**Exercise aim:** Scan the records for the string "machine" and copy every line that holds it.

**Listed entries:**

Calculations on CO2 in Pa-3 (ε = +3% along [110], all other strain components zero) with HLE17 yield a theoretical minimum direct energy gap of 8.415 eV.

With MS-B86bl, we obtain for MnRhNiGa in Pmmm a magnetic moment of 1.2 Bohr magnetons per atom.

Calculations on NbFeAs in P-62m with PBEsol+DMFT (remark: not the ground state) yield a largest paramagnetic-state d-shell local moment at long times of 0.613 Bohr magnetons, a maximum equal-time d-shell moment of 1.845 Bohr magnetons and an effective mass enhancement of 1.723.

Calculations on Sc4Ag2ZnAl in R-3m with PET-OMat-S (machine-learned potential) yield a bulk elastic modulus of 76 GPa.

With PET-OMat-S (machine-learned potential), we obtain for Hf3PdO in Cmcm a V/N of 17 Å^3/atom.

With r²SCAN, we obtain for IrRhZnAl in P-43m a density of electronic states g(E) within roughly 0.4 eV on either side of the Fermi level of 0.274 states/eV per atom and an energy difference ΔE with respect to the F-43m ordered configuration of -6.069 meV per atom.

Calculations on Co5Pt6 in Immm with PBEsol yield a bulk elastic modulus of 217 GPa.

With HSE06, we obtain for Rb2CaSe2O8 in R-3m ((0001) biaxial strain, ε = -1.5%) a V/N of 16 Å^3/atom.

**Exercise output:**
Calculations on Sc4Ag2ZnAl in R-3m with PET-OMat-S (machine-learned potential) yield a bulk elastic modulus of 76 GPa.
With PET-OMat-S (machine-learned potential), we obtain for Hf3PdO in Cmcm a V/N of 17 Å^3/atom.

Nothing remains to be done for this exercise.